Work task: All lines ahead of the one containing "Calculations on Ra2PoO5" are to be left out; that line and each one after it, through the end of the records below, are to be duplicated exactly.

Stored data:
Simulation summary

With r2SCAN+rVV10, we obtain for RuEuB in No. 129 a mean Bader charge (Eu) of 0.85 e, a mean Bader charge (Ru) of -0.44 e and a mean Bader charge (B) of -0.40 e.
With r2SCAN meta-GGA, we obtain for TiScCuS4 in No. 74 a mean Bader charge (Cu) of 0.64 e, a mean Bader charge (Sc) of 1.85 e, a mean Bader charge (Ti) of 1.86 e and a mean Bader charge (S) of -1.09 e.
Calculations on Al2Nb2Zr in No. 127 with r2SCAN meta-GGA yield a mean Bader charge (Zr) of 1.11 e, a mean Bader charge (Nb) of -0.03 e and a mean Bader charge (Al) of -0.53 e.
Calculations on PbNi2Ho2 in No. 65 with r2SCAN meta-GGA yield a mean Bader charge (Ho) of 1.48 e, a mean Bader charge (Ni) of -0.98 e and a mean Bader charge (Pb) of -1.00 e.
With r2SCAN+U, we obtain for β-Cu5O8Se2Cl2 a mean Bader charge (Cu) of 1.19 e, a mean Bader charge (Se) of 2.10 e, a mean Bader charge (Cl) of -0.63 e and a mean Bader charge (O) of -1.12 e.
Calculations on Ra2PoO5 in No. 15 with r2SCAN meta-GGA yield a mean Bader charge (Ra) of 1.64 e, a mean Bader charge (Po) of 2.94 e and a mean Bader charge (O) of -1.24 e.
With r2SCAN meta-GGA, we obtain for Al4PtNiY2 in No. 38 a mean Bader charge (Y) of 1.63 e, a mean Bader charge (Ni) of -3.02 e, a mean Bader charge (Pt) of -4.08 e and a mean Bader charge (Al) of 0.96 e.
With r2SCAN+rVV10, we obtain for beta-SnSe a mean Bader charge (Sn) of 0.91 e and a mean Bader charge (Se) of -0.91 e.
With r2SCAN+U, we obtain for Na2CuF4 in P21/c a mean Bader charge (Na) of 0.90 e, a mean Bader charge (Cu) of 1.40 e and a mean Bader charge (F) of -0.80 e.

Task solution:
Calculations on Ra2PoO5 in No. 15 with r2SCAN meta-GGA yield a mean Bader charge (Ra) of 1.64 e, a mean Bader charge (Po) of 2.94 e and a mean Bader charge (O) of -1.24 e.
With r2SCAN meta-GGA, we obtain for Al4PtNiY2 in No. 38 a mean Bader charge (Y) of 1.63 e, a mean Bader charge (Ni) of -3.02 e, a mean Bader charge (Pt) of -4.08 e and a mean Bader charge (Al) of 0.96 e.
With r2SCAN+rVV10, we obtain for beta-SnSe a mean Bader charge (Sn) of 0.91 e and a mean Bader charge (Se) of -0.91 e.
With r2SCAN+U, we obtain for Na2CuF4 in P21/c a mean Bader charge (Na) of 0.90 e, a mean Bader charge (Cu) of 1.40 e and a mean Bader charge (F) of -0.80 e.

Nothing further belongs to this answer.